Task item: Starting from the first line below, repeat the data exactly through to the last.

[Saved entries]
++++++

Co 10.707 2.957 6
Co 0 3.763 6
Co 6.517 3.763 6
Co 2.328 4.569 6
Co 8.845 4.569 6
Co -1.862 5.375 6
Co 4.655 5.375 6
Co 0.465 6.182 6
Co 6.983 6.182 6
Co -3.724 6.988 6
Co 2.793 6.988 6
Co -1.397 7.794 6
Co 5.121 7.794 6
Co 0.931 8.601 6
Co 7.448 8.601 6
Co -3.259 9.407 6
Co 3.259 9.407 6
Co -0.931 10.213 6
Co 5.586 10.213 6
Co -5.121 11.02 6
Co 1.397 11.02 6
Co 5.121 0.269 8.001
Co 11.638 0.269 8.001
Co 0.931 1.075 8.001
Co 7.448 1.075 8.001
Co 3.259 1.881 8.001
Co 9.776 1.881 8.001
Co -0.931 2.688 8.001
Co 5.586 2.688 8.001
Co 1.397 3.494 8.001
Co 7.914 3.494 8.001
Co 3.724 4.3 8.001
Co 10.242 4.3 8.001
Co -0.465 5.107 8.001
Co 6.052 5.107 8.001
Co 1.862 5.913 8.001
Co 8.38 5.913 8.001
Co -2.328 6.719 8.001
Co 4.19 6.719 8.001
Co 0 7.526 8.001
Co 6.517 7.526 8.001
Co -4.19 8.332 8.001
Co 2.328 8.332 8.001
Co -1.862 9.138 8.001
Co 4.655 9.138 8.001
Co 0.466 9.945 8.001
Co 6.983 9.945 8.001
Co -3.724 10.751 8.001
Co 2.793 10.751 8.001
Co -0.469 1.375 10.021
Co 1.901 2.162 10.045
Co 8.41 2.163 10.031
Co 2.354 4.57 10.021
Co 2.813 7.011 10.033
Co 5.126 7.819 10.042
Co 7.466 8.622 10.031
Co 1.415 11.024 10.048
Co 3.74 0.557 10.117
Co 10.241 0.557 10.062
Co 6.038 1.354 10.075
Co 4.207 2.956 10.091
Co 10.707 2.976 10.13
Co -0.007 3.761 10.063
Co 6.512 3.768 10.051
Co 8.87 4.602 10.069
Co -1.856 5.37 10.057
Co 4.663 5.37 10.067
Co 0.462 6.194 10.054
Co 7.001 6.173 10.066
Co -3.723 6.993 10.054
Co -1.357 7.807 10.056
Co 0.95 8.601 10.08
Co -3.232 9.434 10.064
Co 3.277 9.423 10.089
Co -0.915 10.235 10.065
Co 5.599 10.205 10.09
Co -5.102 11.006 10.062
Co 11.635 0.301 11.939
Co 0.943 1.118 11.876
Co 7.465 1.116 11.894
Co 7.901 3.527 11.907
Co 1.406 3.559 11.941
Co 1.901 5.929 11.888
Co -2.33 6.73 11.934
Co 6.528 7.558 11.91
Co -0.913 2.658 12.038
Co 3.71 4.279 12.008
Co -0.437 5.12 12.002
Co 6.04 5.148 12.02
Co 4.254 6.738 11.969
Co 0.023 7.525 12.046
Co -4.17 8.331 11.964
Co 2.371 8.274 12.029
Co -1.861 9.126 11.997
Co 0.503 9.947 11.981
Co 2.772 10.733 12.029
Co -3.695 10.765 12.037
Co 5.174 0.245 12.083
Co 3.216 1.888 12.1
Co 9.754 1.883 12.075
Co 5.622 2.708 12.057
Co 10.255 4.333 12.097
Co 8.37 5.911 12.066
Co 4.644 9.151 12.061
Co 6.982 10.04 12.093
O 7.524 8.306 13.55
O 0.632 4.5 13.674
O -2.372 8.055 13.701
O 6.233 11.049 13.711
O 5.216 6.054 13.762
O 1.716 10.472 13.779
O 5.969 2.569 14.005
O 3.64 4.49 14.004
O 2.278 8.323 14.036
O -3.824 10.762 14.012
O 5.49 0.379 14.066
O 2.851 1.708 14.058
O 9.608 2.018 14.05
O -0.521 2.636 14.075
O 10.174 4.189 14.071
O 8.201 6.255 14.117
O -0.274 7.394 14.068
O 4.763 9.422 14.114
C 7.787 7.38 14.429
C 0.203 3.573 14.463
C 4.341 5.412 14.462
C -1.446 7.565 14.455
C 1.864 9.406 14.49
C 5.414 10.419 14.482
C 2.728 0.578 14.614
C 5.819 1.468 14.611
C 9.875 3.102 14.641
H -2.491 6.251 15.698
H 11.838 0.768 15.813
H 3.424 6.726 15.792
C -1.868 7.142 15.827
C 7.548 7.793 15.842
H 1.744 3.505 15.869
C 0.664 3.672 15.881
C 4.115 5.879 15.864
H 6.49 8.051 15.944
C 1.45 9.512 15.926
H 0.376 9.716 15.943
C 5.273 10.969 15.868
H -4.908 8.702 16.024
C 2.576 0.555 16.113
C 6.102 1.473 16.089
C 9.803 3.116 16.143
H 7.188 1.462 16.218
H 0.491 4.684 16.251
H 5.036 6.227 16.329
H -2.48 7.915 16.293
H 4.344 10.636 16.324
H 1.512 0.627 16.351
H 8.869 3.6 16.436
H -1.005 6.904 16.446
H 1.946 10.361 16.399
H 9.82 2.105 16.545
H 5.722 2.39 16.539
H 0.176 2.935 16.514
H 3.653 5.092 16.457
H 1.66 8.591 16.463
H 6.111 10.616 16.477
H -3.557 10.908 16.517
H 5.679 0.598 16.577
H 3.083 1.405 16.567
H 10.622 3.707 16.555
H 7.813 7.012 16.551
H 7.025 4.799 17.041
H 4.061 8.45 17.433
H 9.26 5.786 17.697
C 6.855 4.686 18.125
H 5.772 4.709 18.287
H 7.613 8.952 18.253
H 7.214 3.684 18.406
H 3.095 6.317 18.446
H 5.228 9.35 18.412
C 4.362 8.685 18.465
C 8.951 5.673 18.747
N 7.511 5.72 18.897
H 3.538 9.259 18.921
H -3.925 9.482 19.024
H 9.362 4.714 19.097
C -5.018 9.439 19.149
N 4.674 7.497 19.226
H -5.39 10.476 19.151
H -3.612 6.473 19.324
C 3.509 6.656 19.406
H 2.703 7.188 19.936
H 3.758 5.767 19.993
Hf 6.495 7.056 20.051
N 7.633 8.716 20.343
C -4.866 9.316 21.543
H -3.766 9.347 21.524
H 7.242 4.354 21.639
H -5.216 10.351 21.672
N 6.163 6.134 21.822
H 4.952 7.792 22.29
C 6.59 4.86 22.352
H 7.866 8.743 22.422
H 5.734 4.2 22.561
C 5.277 6.84 22.728
H 4.37 6.259 22.952
H 7.143 4.978 23.296
H 5.767 7.07 23.685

++++++

Solution:
Co 10.707 2.957 6
Co 0 3.763 6
Co 6.517 3.763 6
Co 2.328 4.569 6
Co 8.845 4.569 6
Co -1.862 5.375 6
Co 4.655 5.375 6
Co 0.465 6.182 6
Co 6.983 6.182 6
Co -3.724 6.988 6
Co 2.793 6.988 6
Co -1.397 7.794 6
Co 5.121 7.794 6
Co 0.931 8.601 6
Co 7.448 8.601 6
Co -3.259 9.407 6
Co 3.259 9.407 6
Co -0.931 10.213 6
Co 5.586 10.213 6
Co -5.121 11.02 6
Co 1.397 11.02 6
Co 5.121 0.269 8.001
Co 11.638 0.269 8.001
Co 0.931 1.075 8.001
Co 7.448 1.075 8.001
Co 3.259 1.881 8.001
Co 9.776 1.881 8.001
Co -0.931 2.688 8.001
Co 5.586 2.688 8.001
Co 1.397 3.494 8.001
Co 7.914 3.494 8.001
Co 3.724 4.3 8.001
Co 10.242 4.3 8.001
Co -0.465 5.107 8.001
Co 6.052 5.107 8.001
Co 1.862 5.913 8.001
Co 8.38 5.913 8.001
Co -2.328 6.719 8.001
Co 4.19 6.719 8.001
Co 0 7.526 8.001
Co 6.517 7.526 8.001
Co -4.19 8.332 8.001
Co 2.328 8.332 8.001
Co -1.862 9.138 8.001
Co 4.655 9.138 8.001
Co 0.466 9.945 8.001
Co 6.983 9.945 8.001
Co -3.724 10.751 8.001
Co 2.793 10.751 8.001
Co -0.469 1.375 10.021
Co 1.901 2.162 10.045
Co 8.41 2.163 10.031
Co 2.354 4.57 10.021
Co 2.813 7.011 10.033
Co 5.126 7.819 10.042
Co 7.466 8.622 10.031
Co 1.415 11.024 10.048
Co 3.74 0.557 10.117
Co 10.241 0.557 10.062
Co 6.038 1.354 10.075
Co 4.207 2.956 10.091
Co 10.707 2.976 10.13
Co -0.007 3.761 10.063
Co 6.512 3.768 10.051
Co 8.87 4.602 10.069
Co -1.856 5.37 10.057
Co 4.663 5.37 10.067
Co 0.462 6.194 10.054
Co 7.001 6.173 10.066
Co -3.723 6.993 10.054
Co -1.357 7.807 10.056
Co 0.95 8.601 10.08
Co -3.232 9.434 10.064
Co 3.277 9.423 10.089
Co -0.915 10.235 10.065
Co 5.599 10.205 10.09
Co -5.102 11.006 10.062
Co 11.635 0.301 11.939
Co 0.943 1.118 11.876
Co 7.465 1.116 11.894
Co 7.901 3.527 11.907
Co 1.406 3.559 11.941
Co 1.901 5.929 11.888
Co -2.33 6.73 11.934
Co 6.528 7.558 11.91
Co -0.913 2.658 12.038
Co 3.71 4.279 12.008
Co -0.437 5.12 12.002
Co 6.04 5.148 12.02
Co 4.254 6.738 11.969
Co 0.023 7.525 12.046
Co -4.17 8.331 11.964
Co 2.371 8.274 12.029
Co -1.861 9.126 11.997
Co 0.503 9.947 11.981
Co 2.772 10.733 12.029
Co -3.695 10.765 12.037
Co 5.174 0.245 12.083
Co 3.216 1.888 12.1
Co 9.754 1.883 12.075
Co 5.622 2.708 12.057
Co 10.255 4.333 12.097
Co 8.37 5.911 12.066
Co 4.644 9.151 12.061
Co 6.982 10.04 12.093
O 7.524 8.306 13.55
O 0.632 4.5 13.674
O -2.372 8.055 13.701
O 6.233 11.049 13.711
O 5.216 6.054 13.762
O 1.716 10.472 13.779
O 5.969 2.569 14.005
O 3.64 4.49 14.004
O 2.278 8.323 14.036
O -3.824 10.762 14.012
O 5.49 0.379 14.066
O 2.851 1.708 14.058
O 9.608 2.018 14.05
O -0.521 2.636 14.075
O 10.174 4.189 14.071
O 8.201 6.255 14.117
O -0.274 7.394 14.068
O 4.763 9.422 14.114
C 7.787 7.38 14.429
C 0.203 3.573 14.463
C 4.341 5.412 14.462
C -1.446 7.565 14.455
C 1.864 9.406 14.49
C 5.414 10.419 14.482
C 2.728 0.578 14.614
C 5.819 1.468 14.611
C 9.875 3.102 14.641
H -2.491 6.251 15.698
H 11.838 0.768 15.813
H 3.424 6.726 15.792
C -1.868 7.142 15.827
C 7.548 7.793 15.842
H 1.744 3.505 15.869
C 0.664 3.672 15.881
C 4.115 5.879 15.864
H 6.49 8.051 15.944
C 1.45 9.512 15.926
H 0.376 9.716 15.943
C 5.273 10.969 15.868
H -4.908 8.702 16.024
C 2.576 0.555 16.113
C 6.102 1.473 16.089
C 9.803 3.116 16.143
H 7.188 1.462 16.218
H 0.491 4.684 16.251
H 5.036 6.227 16.329
H -2.48 7.915 16.293
H 4.344 10.636 16.324
H 1.512 0.627 16.351
H 8.869 3.6 16.436
H -1.005 6.904 16.446
H 1.946 10.361 16.399
H 9.82 2.105 16.545
H 5.722 2.39 16.539
H 0.176 2.935 16.514
H 3.653 5.092 16.457
H 1.66 8.591 16.463
H 6.111 10.616 16.477
H -3.557 10.908 16.517
H 5.679 0.598 16.577
H 3.083 1.405 16.567
H 10.622 3.707 16.555
H 7.813 7.012 16.551
H 7.025 4.799 17.041
H 4.061 8.45 17.433
H 9.26 5.786 17.697
C 6.855 4.686 18.125
H 5.772 4.709 18.287
H 7.613 8.952 18.253
H 7.214 3.684 18.406
H 3.095 6.317 18.446
H 5.228 9.35 18.412
C 4.362 8.685 18.465
C 8.951 5.673 18.747
N 7.511 5.72 18.897
H 3.538 9.259 18.921
H -3.925 9.482 19.024
H 9.362 4.714 19.097
C -5.018 9.439 19.149
N 4.674 7.497 19.226
H -5.39 10.476 19.151
H -3.612 6.473 19.324
C 3.509 6.656 19.406
H 2.703 7.188 19.936
H 3.758 5.767 19.993
Hf 6.495 7.056 20.051
N 7.633 8.716 20.343
C -4.866 9.316 21.543
H -3.766 9.347 21.524
H 7.242 4.354 21.639
H -5.216 10.351 21.672
N 6.163 6.134 21.822
H 4.952 7.792 22.29
C 6.59 4.86 22.352
H 7.866 8.743 22.422
H 5.734 4.2 22.561
C 5.277 6.84 22.728
H 4.37 6.259 22.952
H 7.143 4.978 23.296
H 5.767 7.07 23.685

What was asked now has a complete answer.